### Exercise
In full and unaltered, output the records below.

[Stored entries]

Relaxed structures from a DFT study of Zn on Al's site at the I1 stacking fault on (0001) in AlN (P63mc)

They can include metastable forms and reference structures, such as a clean host or a free molecule. Learned potentials proposed many of the starting structures, and made any amorphous part.

A guest at one site (Al131N132Zn, charge -1), relaxed in r2SCAN:
264
Lattice="9.3213 -5.3817 0 0 10.7633 0 -1.5536 0.8969 27.4203" pbc="T T T"
N 4.661 -2.691 1.876
N 7.768 -2.691 1.878
N 0.001 0 1.876
N 3.107 0 1.875
N 6.214 0 1.876
N 1.554 2.69 1.876
N 4.661 2.69 1.876
N 7.768 2.691 1.878
N 0 5.381 1.878
N 3.107 5.381 1.878
N 6.215 5.381 1.878
N 1.554 8.072 1.876
Al 7.768 -4.485 2.467
Al 3.107 -1.794 2.466
Al 6.214 -1.794 2.466
Al 1.554 0.896 2.466
Al 4.661 0.896 2.466
Al 7.768 0.897 2.467
Al 0.001 3.587 2.467
Al 3.107 3.587 2.466
Al 6.214 3.587 2.467
Al 1.554 6.279 2.467
Al 4.661 6.279 2.467
Al 0.001 8.969 2.466
N 7.768 -4.485 4.365
N 3.107 -1.794 4.364
N 6.214 -1.794 4.364
N 1.554 0.897 4.364
N 4.661 0.897 4.364
N 7.768 0.897 4.365
N 0.001 3.587 4.365
N 3.107 3.587 4.364
N 6.214 3.587 4.365
N 1.554 6.279 4.365
N 4.661 6.279 4.365
N 0 8.969 4.364
Al 4.661 -2.691 4.958
Al 7.768 -2.691 4.958
Al 0 0 4.958
Al 3.108 0 4.958
Al 6.214 0 4.958
Al 1.554 2.69 4.958
Al 4.661 2.69 4.958
Al 7.768 2.691 4.958
Al 0 5.381 4.958
Al 3.107 5.381 4.958
Al 6.215 5.381 4.958
Al 1.554 8.072 4.958
N 4.661 -2.691 6.854
N 7.768 -2.691 6.854
N 0 0 6.854
N 3.108 0 6.854
N 6.214 0 6.854
N 1.554 2.691 6.854
N 4.661 2.69 6.854
N 7.768 2.691 6.854
N 0 5.381 6.854
N 3.107 5.381 6.854
N 6.215 5.381 6.854
N 1.554 8.072 6.854
Al 7.768 -4.485 7.452
Al 3.108 -1.794 7.452
Al 6.215 -1.794 7.452
Al 1.554 0.897 7.451
Al 4.661 0.897 7.452
Al 7.768 0.897 7.452
Al 0 3.588 7.452
Al 3.107 3.588 7.452
Al 6.214 3.587 7.451
Al 1.554 6.278 7.451
Al 4.661 6.278 7.452
Al 0 8.969 7.452
N 7.768 -4.485 9.345
N 3.108 -1.794 9.345
N 6.215 -1.794 9.344
N 1.554 0.897 9.343
N 4.661 0.897 9.345
N 7.768 0.897 9.344
N 0 3.588 9.345
N 3.108 3.588 9.345
N 6.214 3.587 9.344
N 1.554 6.279 9.344
N 4.661 6.278 9.344
N 0 8.969 9.345
Al 4.662 -2.691 9.947
Al 7.768 -2.691 9.947
Al 0.001 0 9.947
Al 3.107 0 9.947
Al 6.215 -0.001 9.947
Al 1.554 2.69 9.947
Al 4.661 2.691 9.947
Al 7.767 2.69 9.947
Al 0.001 5.382 9.947
Al 3.107 5.382 9.947
Al 6.214 5.381 9.947
Al 1.554 8.072 9.947
N 4.664 -2.692 11.837
N 7.769 -2.691 11.838
N 0.001 0 11.836
N 3.107 0 11.836
N 6.216 -0.002 11.837
N 1.554 2.69 11.836
N 4.661 2.69 11.838
N 7.766 2.69 11.837
N 0.001 5.384 11.837
N 3.107 5.384 11.837
N 6.213 5.38 11.837
N 1.554 8.073 11.838
Al 3.109 -1.794 12.442
Al 6.216 -1.795 12.446
Al 1.554 0.897 12.449
Al 4.662 0.895 12.442
Al 7.768 0.897 12.444
Al 0.002 3.589 12.442
Al 3.106 3.589 12.442
Al 6.213 3.587 12.446
Al 1.554 6.28 12.446
Al 4.661 6.278 12.444
Al 7.768 6.277 12.442
Al -0.001 8.97 12.442
N 3.114 -1.797 14.336
N 6.217 -1.796 14.349
N 1.554 0.897 14.344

### Response area
Relaxed structures from a DFT study of Zn on Al's site at the I1 stacking fault on (0001) in AlN (P63mc)

They can include metastable forms and reference structures, such as a clean host or a free molecule. Learned potentials proposed many of the starting structures, and made any amorphous part.

A guest at one site (Al131N132Zn, charge -1), relaxed in r2SCAN:
264
Lattice="9.3213 -5.3817 0 0 10.7633 0 -1.5536 0.8969 27.4203" pbc="T T T"
N 4.661 -2.691 1.876
N 7.768 -2.691 1.878
N 0.001 0 1.876
N 3.107 0 1.875
N 6.214 0 1.876
N 1.554 2.69 1.876
N 4.661 2.69 1.876
N 7.768 2.691 1.878
N 0 5.381 1.878
N 3.107 5.381 1.878
N 6.215 5.381 1.878
N 1.554 8.072 1.876
Al 7.768 -4.485 2.467
Al 3.107 -1.794 2.466
Al 6.214 -1.794 2.466
Al 1.554 0.896 2.466
Al 4.661 0.896 2.466
Al 7.768 0.897 2.467
Al 0.001 3.587 2.467
Al 3.107 3.587 2.466
Al 6.214 3.587 2.467
Al 1.554 6.279 2.467
Al 4.661 6.279 2.467
Al 0.001 8.969 2.466
N 7.768 -4.485 4.365
N 3.107 -1.794 4.364
N 6.214 -1.794 4.364
N 1.554 0.897 4.364
N 4.661 0.897 4.364
N 7.768 0.897 4.365
N 0.001 3.587 4.365
N 3.107 3.587 4.364
N 6.214 3.587 4.365
N 1.554 6.279 4.365
N 4.661 6.279 4.365
N 0 8.969 4.364
Al 4.661 -2.691 4.958
Al 7.768 -2.691 4.958
Al 0 0 4.958
Al 3.108 0 4.958
Al 6.214 0 4.958
Al 1.554 2.69 4.958
Al 4.661 2.69 4.958
Al 7.768 2.691 4.958
Al 0 5.381 4.958
Al 3.107 5.381 4.958
Al 6.215 5.381 4.958
Al 1.554 8.072 4.958
N 4.661 -2.691 6.854
N 7.768 -2.691 6.854
N 0 0 6.854
N 3.108 0 6.854
N 6.214 0 6.854
N 1.554 2.691 6.854
N 4.661 2.69 6.854
N 7.768 2.691 6.854
N 0 5.381 6.854
N 3.107 5.381 6.854
N 6.215 5.381 6.854
N 1.554 8.072 6.854
Al 7.768 -4.485 7.452
Al 3.108 -1.794 7.452
Al 6.215 -1.794 7.452
Al 1.554 0.897 7.451
Al 4.661 0.897 7.452
Al 7.768 0.897 7.452
Al 0 3.588 7.452
Al 3.107 3.588 7.452
Al 6.214 3.587 7.451
Al 1.554 6.278 7.451
Al 4.661 6.278 7.452
Al 0 8.969 7.452
N 7.768 -4.485 9.345
N 3.108 -1.794 9.345
N 6.215 -1.794 9.344
N 1.554 0.897 9.343
N 4.661 0.897 9.345
N 7.768 0.897 9.344
N 0 3.588 9.345
N 3.108 3.588 9.345
N 6.214 3.587 9.344
N 1.554 6.279 9.344
N 4.661 6.278 9.344
N 0 8.969 9.345
Al 4.662 -2.691 9.947
Al 7.768 -2.691 9.947
Al 0.001 0 9.947
Al 3.107 0 9.947
Al 6.215 -0.001 9.947
Al 1.554 2.69 9.947
Al 4.661 2.691 9.947
Al 7.767 2.69 9.947
Al 0.001 5.382 9.947
Al 3.107 5.382 9.947
Al 6.214 5.381 9.947
Al 1.554 8.072 9.947
N 4.664 -2.692 11.837
N 7.769 -2.691 11.838
N 0.001 0 11.836
N 3.107 0 11.836
N 6.216 -0.002 11.837
N 1.554 2.69 11.836
N 4.661 2.69 11.838
N 7.766 2.69 11.837
N 0.001 5.384 11.837
N 3.107 5.384 11.837
N 6.213 5.38 11.837
N 1.554 8.073 11.838
Al 3.109 -1.794 12.442
Al 6.216 -1.795 12.446
Al 1.554 0.897 12.449
Al 4.662 0.895 12.442
Al 7.768 0.897 12.444
Al 0.002 3.589 12.442
Al 3.106 3.589 12.442
Al 6.213 3.587 12.446
Al 1.554 6.28 12.446
Al 4.661 6.278 12.444
Al 7.768 6.277 12.442
Al -0.001 8.97 12.442
N 3.114 -1.797 14.336
N 6.217 -1.796 14.349
N 1.554 0.897 14.344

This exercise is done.